ACTION ITEM.
Take the entries below and print, exactly, the stretch from the line containing "O 5.9 5.946 15.634" through the line containing "H 8.653 5.787 19.878", both included.

RECORDS FOR PROCESSING below:

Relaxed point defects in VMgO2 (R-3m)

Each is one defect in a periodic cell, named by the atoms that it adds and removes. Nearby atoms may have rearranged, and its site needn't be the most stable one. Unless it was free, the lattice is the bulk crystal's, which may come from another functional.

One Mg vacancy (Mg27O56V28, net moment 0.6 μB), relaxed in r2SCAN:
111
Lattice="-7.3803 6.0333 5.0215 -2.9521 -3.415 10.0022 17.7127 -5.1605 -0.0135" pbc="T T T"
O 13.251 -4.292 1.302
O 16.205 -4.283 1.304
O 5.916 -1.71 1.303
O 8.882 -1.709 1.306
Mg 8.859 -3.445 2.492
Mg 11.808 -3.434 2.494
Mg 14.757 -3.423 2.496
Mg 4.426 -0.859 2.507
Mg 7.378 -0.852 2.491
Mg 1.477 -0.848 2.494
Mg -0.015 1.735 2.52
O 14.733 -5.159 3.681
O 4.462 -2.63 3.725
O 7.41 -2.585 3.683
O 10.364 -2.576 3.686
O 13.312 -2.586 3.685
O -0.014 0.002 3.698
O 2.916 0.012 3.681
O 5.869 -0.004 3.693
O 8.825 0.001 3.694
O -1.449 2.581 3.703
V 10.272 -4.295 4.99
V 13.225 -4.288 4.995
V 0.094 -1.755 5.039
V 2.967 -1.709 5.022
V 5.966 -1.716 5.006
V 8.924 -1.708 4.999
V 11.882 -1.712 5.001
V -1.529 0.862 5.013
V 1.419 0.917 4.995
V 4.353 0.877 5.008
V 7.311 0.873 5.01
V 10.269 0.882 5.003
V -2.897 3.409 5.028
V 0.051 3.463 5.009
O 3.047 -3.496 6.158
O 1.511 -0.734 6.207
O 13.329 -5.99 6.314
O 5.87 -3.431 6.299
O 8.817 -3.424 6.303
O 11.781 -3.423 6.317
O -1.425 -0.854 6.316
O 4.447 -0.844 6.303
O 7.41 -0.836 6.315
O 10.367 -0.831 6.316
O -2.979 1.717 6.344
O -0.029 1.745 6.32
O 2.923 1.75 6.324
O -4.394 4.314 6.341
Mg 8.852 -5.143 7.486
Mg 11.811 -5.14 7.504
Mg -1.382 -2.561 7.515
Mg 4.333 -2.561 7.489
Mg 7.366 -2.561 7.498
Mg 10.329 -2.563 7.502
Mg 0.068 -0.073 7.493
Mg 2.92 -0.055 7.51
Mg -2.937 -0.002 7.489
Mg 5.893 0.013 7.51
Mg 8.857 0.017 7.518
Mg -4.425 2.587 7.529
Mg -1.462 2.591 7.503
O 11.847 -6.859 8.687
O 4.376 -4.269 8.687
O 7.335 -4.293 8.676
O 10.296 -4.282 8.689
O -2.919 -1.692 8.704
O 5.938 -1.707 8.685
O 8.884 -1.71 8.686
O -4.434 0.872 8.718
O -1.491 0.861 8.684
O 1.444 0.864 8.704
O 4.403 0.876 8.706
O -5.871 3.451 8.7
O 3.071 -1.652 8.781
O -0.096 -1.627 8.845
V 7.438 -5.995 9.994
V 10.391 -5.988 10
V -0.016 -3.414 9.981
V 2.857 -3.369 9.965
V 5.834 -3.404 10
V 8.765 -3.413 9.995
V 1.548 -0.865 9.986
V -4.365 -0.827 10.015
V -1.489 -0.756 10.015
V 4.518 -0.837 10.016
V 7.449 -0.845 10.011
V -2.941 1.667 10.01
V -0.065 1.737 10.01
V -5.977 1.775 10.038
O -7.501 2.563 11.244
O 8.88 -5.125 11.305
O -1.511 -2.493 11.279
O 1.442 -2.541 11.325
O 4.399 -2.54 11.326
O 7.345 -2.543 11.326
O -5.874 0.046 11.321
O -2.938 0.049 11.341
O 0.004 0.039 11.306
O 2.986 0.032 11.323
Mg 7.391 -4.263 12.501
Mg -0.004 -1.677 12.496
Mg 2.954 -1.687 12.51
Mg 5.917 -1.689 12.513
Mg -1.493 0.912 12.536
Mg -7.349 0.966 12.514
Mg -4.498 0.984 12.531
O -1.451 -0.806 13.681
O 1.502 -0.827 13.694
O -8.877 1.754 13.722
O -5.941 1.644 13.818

End of RECORDS FOR PROCESSING.
RECORDS FOR PROCESSING below:

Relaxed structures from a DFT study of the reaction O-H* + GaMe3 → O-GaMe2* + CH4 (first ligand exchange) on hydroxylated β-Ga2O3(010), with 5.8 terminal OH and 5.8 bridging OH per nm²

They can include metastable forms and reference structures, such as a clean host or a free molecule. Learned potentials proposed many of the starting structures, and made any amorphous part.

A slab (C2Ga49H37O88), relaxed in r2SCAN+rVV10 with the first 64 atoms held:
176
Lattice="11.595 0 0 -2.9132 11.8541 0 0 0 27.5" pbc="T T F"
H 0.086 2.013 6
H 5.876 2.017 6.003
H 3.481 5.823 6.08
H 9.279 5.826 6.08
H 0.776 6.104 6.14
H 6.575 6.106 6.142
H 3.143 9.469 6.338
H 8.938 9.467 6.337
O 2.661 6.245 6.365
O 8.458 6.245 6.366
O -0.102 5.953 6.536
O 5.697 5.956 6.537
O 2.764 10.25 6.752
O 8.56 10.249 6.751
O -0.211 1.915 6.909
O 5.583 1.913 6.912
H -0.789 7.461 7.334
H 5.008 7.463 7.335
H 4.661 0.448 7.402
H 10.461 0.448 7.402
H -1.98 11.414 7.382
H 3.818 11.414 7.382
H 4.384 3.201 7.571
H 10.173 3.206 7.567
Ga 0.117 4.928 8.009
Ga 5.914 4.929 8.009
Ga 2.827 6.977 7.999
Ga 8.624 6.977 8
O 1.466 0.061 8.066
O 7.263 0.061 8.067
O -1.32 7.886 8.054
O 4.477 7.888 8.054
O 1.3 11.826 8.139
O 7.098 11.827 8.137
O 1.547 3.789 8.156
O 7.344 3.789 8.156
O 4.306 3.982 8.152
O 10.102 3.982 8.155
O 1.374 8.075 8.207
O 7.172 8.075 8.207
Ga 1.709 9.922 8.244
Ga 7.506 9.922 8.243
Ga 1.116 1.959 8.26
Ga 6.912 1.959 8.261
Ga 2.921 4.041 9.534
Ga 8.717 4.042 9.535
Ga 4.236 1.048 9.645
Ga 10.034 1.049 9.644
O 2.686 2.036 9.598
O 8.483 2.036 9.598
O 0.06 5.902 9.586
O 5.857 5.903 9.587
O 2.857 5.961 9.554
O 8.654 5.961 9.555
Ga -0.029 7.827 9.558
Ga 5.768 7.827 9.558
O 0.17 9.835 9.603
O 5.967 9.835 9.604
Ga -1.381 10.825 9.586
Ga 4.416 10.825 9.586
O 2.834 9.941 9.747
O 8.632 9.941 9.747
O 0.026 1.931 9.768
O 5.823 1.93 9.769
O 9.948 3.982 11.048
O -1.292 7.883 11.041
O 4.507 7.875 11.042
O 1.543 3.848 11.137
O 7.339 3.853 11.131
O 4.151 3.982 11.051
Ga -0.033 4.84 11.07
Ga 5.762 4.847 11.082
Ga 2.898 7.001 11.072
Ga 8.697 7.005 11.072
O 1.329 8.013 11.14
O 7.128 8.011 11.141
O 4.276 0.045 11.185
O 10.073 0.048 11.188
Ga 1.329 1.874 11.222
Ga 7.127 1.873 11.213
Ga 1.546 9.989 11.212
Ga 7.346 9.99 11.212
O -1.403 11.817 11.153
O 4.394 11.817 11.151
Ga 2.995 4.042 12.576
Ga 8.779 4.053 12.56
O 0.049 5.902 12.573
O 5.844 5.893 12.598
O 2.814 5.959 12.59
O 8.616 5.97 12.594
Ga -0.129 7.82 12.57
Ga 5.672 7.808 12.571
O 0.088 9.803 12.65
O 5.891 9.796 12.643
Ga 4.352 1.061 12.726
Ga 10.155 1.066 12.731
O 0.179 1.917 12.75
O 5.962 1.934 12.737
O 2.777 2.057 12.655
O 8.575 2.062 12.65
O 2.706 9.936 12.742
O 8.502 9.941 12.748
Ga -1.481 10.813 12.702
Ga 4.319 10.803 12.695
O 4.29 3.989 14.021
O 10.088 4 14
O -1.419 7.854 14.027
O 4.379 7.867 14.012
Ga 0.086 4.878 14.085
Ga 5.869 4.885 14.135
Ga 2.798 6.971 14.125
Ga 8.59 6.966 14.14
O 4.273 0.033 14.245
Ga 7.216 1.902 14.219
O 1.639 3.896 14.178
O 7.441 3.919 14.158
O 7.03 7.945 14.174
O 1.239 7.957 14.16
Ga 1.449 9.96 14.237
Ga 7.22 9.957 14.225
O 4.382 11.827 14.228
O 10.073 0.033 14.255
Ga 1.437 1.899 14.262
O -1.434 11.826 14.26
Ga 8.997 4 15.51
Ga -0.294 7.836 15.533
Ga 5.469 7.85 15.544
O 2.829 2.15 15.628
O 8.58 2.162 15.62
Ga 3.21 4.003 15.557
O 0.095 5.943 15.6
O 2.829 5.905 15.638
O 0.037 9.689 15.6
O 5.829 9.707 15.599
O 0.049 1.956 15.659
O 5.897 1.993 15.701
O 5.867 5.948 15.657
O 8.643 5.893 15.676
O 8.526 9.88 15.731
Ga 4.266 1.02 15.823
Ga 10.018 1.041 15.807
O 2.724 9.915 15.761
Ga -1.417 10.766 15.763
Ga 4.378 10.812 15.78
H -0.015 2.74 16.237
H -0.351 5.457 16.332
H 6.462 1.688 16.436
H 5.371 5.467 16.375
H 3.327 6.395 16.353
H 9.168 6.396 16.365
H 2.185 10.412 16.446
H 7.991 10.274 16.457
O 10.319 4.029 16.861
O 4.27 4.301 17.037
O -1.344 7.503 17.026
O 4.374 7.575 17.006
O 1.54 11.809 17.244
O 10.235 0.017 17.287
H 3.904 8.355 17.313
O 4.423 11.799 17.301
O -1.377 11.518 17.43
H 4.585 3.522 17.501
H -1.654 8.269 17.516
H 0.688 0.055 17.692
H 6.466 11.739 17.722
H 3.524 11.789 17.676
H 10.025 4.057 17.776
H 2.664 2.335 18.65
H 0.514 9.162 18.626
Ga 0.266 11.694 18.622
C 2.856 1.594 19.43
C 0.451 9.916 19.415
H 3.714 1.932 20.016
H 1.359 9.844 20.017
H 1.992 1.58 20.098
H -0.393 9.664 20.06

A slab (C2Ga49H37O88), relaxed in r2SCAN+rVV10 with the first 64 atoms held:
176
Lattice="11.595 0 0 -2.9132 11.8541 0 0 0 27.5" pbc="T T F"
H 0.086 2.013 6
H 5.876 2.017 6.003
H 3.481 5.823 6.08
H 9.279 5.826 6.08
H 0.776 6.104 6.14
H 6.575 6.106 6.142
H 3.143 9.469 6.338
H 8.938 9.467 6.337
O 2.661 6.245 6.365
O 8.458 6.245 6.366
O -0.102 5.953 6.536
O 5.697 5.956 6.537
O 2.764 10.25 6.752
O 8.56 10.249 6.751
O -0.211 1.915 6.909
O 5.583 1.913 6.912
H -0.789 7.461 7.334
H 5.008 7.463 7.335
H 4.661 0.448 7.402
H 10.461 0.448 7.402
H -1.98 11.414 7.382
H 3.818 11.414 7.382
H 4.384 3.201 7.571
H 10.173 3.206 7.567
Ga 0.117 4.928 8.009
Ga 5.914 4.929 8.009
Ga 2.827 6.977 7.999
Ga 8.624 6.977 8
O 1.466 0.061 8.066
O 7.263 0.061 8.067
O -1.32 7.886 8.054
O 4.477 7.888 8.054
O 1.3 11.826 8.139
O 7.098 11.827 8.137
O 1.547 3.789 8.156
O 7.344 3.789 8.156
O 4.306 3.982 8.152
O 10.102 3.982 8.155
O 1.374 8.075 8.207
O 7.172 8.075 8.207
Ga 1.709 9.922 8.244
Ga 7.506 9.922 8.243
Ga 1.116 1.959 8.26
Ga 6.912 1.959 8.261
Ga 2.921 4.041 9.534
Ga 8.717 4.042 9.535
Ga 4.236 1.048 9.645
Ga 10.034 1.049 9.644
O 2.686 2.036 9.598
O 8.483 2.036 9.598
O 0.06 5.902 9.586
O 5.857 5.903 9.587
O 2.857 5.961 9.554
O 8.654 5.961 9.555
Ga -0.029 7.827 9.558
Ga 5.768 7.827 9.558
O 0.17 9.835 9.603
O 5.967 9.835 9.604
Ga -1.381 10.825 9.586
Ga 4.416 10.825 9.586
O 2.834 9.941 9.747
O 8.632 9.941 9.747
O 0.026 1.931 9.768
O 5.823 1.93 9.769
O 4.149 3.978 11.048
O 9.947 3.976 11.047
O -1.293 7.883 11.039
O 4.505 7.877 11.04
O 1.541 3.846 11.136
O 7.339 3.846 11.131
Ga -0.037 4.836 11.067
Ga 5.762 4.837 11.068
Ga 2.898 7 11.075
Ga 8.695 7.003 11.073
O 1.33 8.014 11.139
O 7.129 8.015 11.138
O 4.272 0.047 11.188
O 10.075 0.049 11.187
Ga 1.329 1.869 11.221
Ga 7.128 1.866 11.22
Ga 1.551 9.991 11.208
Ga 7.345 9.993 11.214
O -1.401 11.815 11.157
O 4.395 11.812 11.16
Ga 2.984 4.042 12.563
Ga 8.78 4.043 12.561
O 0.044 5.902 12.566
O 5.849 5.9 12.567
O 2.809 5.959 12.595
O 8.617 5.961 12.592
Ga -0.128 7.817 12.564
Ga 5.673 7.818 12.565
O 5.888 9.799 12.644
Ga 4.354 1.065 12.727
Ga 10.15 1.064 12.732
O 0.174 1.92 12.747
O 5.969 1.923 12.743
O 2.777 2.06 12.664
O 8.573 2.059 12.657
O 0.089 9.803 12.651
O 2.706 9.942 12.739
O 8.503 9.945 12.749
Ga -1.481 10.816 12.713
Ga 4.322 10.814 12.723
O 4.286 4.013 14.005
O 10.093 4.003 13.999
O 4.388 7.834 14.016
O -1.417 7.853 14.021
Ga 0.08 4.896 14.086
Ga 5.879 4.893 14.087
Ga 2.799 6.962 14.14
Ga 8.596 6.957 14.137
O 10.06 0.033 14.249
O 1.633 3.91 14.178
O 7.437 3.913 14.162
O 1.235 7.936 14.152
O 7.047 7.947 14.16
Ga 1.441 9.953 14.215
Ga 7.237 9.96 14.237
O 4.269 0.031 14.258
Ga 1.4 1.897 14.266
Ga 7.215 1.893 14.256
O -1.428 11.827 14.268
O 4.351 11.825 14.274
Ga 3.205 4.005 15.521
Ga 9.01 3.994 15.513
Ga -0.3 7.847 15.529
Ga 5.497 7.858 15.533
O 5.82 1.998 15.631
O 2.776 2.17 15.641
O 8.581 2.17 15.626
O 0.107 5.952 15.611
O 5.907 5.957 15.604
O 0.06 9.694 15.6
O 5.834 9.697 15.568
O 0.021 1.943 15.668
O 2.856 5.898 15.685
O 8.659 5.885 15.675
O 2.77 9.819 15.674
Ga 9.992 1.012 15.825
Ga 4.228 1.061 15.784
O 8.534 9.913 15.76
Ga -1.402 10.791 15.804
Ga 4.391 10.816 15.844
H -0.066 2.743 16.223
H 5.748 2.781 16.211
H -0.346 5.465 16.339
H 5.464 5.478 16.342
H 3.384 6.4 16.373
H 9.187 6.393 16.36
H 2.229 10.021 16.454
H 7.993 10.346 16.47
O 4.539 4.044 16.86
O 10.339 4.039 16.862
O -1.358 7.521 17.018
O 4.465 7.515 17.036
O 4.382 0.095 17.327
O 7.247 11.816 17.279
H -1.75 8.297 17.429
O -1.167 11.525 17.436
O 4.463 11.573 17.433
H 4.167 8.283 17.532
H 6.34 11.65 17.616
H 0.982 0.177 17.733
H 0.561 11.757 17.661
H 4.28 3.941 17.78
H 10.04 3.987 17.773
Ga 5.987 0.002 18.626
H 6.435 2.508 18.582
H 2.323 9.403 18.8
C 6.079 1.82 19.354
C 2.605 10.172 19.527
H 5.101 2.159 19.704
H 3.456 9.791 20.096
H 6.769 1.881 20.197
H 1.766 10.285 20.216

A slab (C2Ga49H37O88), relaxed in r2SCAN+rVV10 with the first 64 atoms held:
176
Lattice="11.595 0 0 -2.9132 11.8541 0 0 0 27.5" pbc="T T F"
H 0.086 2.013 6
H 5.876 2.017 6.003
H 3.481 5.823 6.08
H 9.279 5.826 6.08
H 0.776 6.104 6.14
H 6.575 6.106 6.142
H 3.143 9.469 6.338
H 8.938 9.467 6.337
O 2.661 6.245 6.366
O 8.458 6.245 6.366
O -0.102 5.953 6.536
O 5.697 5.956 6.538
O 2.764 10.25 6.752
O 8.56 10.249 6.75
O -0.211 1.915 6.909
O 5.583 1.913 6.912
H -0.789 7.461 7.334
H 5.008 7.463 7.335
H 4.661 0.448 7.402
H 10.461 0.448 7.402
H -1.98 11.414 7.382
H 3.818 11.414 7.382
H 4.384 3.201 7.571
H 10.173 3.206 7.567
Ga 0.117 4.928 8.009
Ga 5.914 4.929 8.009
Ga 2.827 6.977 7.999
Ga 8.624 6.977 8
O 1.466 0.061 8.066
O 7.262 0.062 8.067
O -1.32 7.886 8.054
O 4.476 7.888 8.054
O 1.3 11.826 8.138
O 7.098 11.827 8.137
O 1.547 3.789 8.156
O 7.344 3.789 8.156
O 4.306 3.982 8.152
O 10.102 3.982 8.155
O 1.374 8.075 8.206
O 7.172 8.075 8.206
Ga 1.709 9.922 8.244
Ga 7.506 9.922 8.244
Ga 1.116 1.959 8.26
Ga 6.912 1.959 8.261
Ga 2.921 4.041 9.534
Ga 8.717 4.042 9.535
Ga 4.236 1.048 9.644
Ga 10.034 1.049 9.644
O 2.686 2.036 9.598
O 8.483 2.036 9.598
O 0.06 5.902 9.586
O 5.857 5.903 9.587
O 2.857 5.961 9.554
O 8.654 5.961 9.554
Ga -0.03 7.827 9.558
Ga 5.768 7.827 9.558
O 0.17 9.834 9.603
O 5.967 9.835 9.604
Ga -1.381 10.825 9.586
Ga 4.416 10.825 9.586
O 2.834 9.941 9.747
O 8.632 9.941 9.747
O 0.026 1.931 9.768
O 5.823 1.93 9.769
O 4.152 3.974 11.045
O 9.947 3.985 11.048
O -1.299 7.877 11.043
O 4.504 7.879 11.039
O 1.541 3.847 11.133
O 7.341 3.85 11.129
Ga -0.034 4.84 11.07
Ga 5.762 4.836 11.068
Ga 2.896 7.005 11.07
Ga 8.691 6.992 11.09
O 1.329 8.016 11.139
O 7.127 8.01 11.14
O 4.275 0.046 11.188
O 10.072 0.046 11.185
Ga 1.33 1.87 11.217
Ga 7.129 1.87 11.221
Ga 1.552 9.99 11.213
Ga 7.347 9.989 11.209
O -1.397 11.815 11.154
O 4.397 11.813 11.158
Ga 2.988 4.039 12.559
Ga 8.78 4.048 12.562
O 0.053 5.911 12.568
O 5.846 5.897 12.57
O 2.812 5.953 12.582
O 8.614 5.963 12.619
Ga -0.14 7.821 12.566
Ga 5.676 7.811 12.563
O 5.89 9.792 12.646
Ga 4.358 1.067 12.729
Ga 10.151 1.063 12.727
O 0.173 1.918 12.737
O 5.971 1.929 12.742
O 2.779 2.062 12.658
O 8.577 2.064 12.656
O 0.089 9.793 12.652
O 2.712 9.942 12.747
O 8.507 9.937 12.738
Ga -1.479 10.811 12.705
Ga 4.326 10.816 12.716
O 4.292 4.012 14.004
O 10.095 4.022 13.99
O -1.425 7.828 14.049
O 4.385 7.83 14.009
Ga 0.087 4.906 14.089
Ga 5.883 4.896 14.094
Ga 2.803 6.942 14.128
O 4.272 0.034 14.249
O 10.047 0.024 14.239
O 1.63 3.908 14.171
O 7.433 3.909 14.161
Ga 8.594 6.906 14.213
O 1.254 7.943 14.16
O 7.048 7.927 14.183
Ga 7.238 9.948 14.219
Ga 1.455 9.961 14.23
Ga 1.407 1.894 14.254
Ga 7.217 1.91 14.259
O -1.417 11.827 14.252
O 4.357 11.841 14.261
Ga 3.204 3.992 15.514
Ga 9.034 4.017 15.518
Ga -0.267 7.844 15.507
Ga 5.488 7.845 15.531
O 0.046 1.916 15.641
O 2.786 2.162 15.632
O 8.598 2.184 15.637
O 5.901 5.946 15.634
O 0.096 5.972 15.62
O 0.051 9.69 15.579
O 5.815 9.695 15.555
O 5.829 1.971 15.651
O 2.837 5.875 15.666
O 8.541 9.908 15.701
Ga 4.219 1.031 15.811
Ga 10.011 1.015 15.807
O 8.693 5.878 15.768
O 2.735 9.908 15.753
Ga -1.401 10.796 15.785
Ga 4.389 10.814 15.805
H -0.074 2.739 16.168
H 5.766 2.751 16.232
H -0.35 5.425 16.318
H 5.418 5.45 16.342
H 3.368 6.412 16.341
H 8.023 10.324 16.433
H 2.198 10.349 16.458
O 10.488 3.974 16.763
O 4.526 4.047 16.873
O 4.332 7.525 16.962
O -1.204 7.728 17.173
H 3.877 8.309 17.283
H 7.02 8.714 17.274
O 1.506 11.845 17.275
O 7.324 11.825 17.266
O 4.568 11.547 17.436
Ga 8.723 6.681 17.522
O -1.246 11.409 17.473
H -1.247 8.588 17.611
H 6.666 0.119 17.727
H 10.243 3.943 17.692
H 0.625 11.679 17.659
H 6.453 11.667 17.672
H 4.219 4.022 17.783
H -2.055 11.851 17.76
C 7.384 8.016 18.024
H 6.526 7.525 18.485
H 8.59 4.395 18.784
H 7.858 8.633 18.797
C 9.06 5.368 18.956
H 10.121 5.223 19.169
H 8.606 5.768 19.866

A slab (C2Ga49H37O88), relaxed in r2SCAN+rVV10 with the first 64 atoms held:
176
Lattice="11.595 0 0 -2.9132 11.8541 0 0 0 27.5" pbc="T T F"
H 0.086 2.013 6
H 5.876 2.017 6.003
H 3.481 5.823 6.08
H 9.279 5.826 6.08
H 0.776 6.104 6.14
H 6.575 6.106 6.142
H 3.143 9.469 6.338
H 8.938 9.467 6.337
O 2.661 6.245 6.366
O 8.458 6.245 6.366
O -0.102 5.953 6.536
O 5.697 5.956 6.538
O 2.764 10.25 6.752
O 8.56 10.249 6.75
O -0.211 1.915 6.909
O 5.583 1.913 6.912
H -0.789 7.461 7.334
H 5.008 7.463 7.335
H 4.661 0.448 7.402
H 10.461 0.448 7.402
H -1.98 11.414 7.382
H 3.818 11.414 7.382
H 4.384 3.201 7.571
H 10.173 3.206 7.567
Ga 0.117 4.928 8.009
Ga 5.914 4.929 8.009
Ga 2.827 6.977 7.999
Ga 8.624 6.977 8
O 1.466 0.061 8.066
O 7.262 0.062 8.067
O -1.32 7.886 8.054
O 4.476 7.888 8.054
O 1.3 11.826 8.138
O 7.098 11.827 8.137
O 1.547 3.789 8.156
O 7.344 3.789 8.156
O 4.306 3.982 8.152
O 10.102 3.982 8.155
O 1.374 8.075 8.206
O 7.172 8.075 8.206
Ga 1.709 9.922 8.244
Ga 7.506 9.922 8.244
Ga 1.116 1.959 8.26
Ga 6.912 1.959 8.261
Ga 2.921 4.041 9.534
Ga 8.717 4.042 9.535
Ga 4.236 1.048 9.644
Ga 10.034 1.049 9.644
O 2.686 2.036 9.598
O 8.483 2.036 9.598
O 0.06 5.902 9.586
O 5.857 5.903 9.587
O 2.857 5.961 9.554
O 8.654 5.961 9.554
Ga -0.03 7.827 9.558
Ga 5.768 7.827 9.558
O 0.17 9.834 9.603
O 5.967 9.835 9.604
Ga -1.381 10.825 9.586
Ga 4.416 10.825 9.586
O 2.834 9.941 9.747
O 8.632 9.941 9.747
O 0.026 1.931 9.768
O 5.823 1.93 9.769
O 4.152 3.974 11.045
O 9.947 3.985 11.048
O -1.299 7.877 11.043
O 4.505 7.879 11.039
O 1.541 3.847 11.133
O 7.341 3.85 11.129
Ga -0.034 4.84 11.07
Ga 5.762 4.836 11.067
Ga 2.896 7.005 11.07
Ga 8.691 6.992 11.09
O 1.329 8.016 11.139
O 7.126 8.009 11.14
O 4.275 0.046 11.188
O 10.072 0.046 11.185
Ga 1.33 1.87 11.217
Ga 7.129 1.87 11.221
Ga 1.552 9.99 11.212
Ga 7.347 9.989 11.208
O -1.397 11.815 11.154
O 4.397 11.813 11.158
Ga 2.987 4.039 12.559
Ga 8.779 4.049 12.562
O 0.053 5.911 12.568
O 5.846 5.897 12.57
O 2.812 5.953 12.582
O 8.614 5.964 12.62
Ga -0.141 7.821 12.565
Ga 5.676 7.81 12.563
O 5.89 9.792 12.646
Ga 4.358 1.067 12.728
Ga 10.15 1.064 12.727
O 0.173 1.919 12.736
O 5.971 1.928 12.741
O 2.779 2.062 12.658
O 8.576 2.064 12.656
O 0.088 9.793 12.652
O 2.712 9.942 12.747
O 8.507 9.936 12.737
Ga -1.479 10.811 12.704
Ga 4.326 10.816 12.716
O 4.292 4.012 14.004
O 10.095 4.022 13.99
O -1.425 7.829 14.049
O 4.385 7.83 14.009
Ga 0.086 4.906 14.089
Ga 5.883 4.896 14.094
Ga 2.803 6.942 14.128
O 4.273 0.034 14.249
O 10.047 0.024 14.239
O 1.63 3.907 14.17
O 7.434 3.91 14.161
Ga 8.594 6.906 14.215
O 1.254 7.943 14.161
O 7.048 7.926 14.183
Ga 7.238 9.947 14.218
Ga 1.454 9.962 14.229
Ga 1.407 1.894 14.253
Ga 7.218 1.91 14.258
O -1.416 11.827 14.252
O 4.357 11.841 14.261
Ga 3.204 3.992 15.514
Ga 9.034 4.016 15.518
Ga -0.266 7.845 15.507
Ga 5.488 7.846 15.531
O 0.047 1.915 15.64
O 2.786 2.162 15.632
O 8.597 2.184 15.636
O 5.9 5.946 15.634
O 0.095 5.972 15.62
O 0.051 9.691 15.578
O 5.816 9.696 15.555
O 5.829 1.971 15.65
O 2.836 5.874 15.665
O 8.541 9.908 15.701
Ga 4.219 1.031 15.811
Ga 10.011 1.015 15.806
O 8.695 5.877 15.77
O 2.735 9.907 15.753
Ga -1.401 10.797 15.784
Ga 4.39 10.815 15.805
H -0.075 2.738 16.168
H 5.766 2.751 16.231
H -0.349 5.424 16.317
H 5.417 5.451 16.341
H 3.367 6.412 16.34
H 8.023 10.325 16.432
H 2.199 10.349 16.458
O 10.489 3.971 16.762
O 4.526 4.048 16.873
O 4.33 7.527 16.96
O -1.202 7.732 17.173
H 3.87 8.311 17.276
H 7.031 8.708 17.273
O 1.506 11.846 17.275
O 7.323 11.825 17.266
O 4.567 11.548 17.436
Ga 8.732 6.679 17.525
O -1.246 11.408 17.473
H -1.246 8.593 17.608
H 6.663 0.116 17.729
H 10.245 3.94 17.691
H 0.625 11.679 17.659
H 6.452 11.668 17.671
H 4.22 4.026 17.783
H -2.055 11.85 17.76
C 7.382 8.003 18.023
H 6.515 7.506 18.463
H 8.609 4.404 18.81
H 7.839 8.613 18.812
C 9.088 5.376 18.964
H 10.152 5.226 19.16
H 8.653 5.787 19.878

End of RECORDS FOR PROCESSING.

WRITTEN SOLUTION.
O 5.9 5.946 15.634
O 0.095 5.972 15.62
O 0.051 9.691 15.578
O 5.816 9.696 15.555
O 5.829 1.971 15.65
O 2.836 5.874 15.665
O 8.541 9.908 15.701
Ga 4.219 1.031 15.811
Ga 10.011 1.015 15.806
O 8.695 5.877 15.77
O 2.735 9.907 15.753
Ga -1.401 10.797 15.784
Ga 4.39 10.815 15.805
H -0.075 2.738 16.168
H 5.766 2.751 16.231
H -0.349 5.424 16.317
H 5.417 5.451 16.341
H 3.367 6.412 16.34
H 8.023 10.325 16.432
H 2.199 10.349 16.458
O 10.489 3.971 16.762
O 4.526 4.048 16.873
O 4.33 7.527 16.96
O -1.202 7.732 17.173
H 3.87 8.311 17.276
H 7.031 8.708 17.273
O 1.506 11.846 17.275
O 7.323 11.825 17.266
O 4.567 11.548 17.436
Ga 8.732 6.679 17.525
O -1.246 11.408 17.473
H -1.246 8.593 17.608
H 6.663 0.116 17.729
H 10.245 3.94 17.691
H 0.625 11.679 17.659
H 6.452 11.668 17.671
H 4.22 4.026 17.783
H -2.055 11.85 17.76
C 7.382 8.003 18.023
H 6.515 7.506 18.463
H 8.609 4.404 18.81
H 7.839 8.613 18.812
C 9.088 5.376 18.964
H 10.152 5.226 19.16
H 8.653 5.787 19.878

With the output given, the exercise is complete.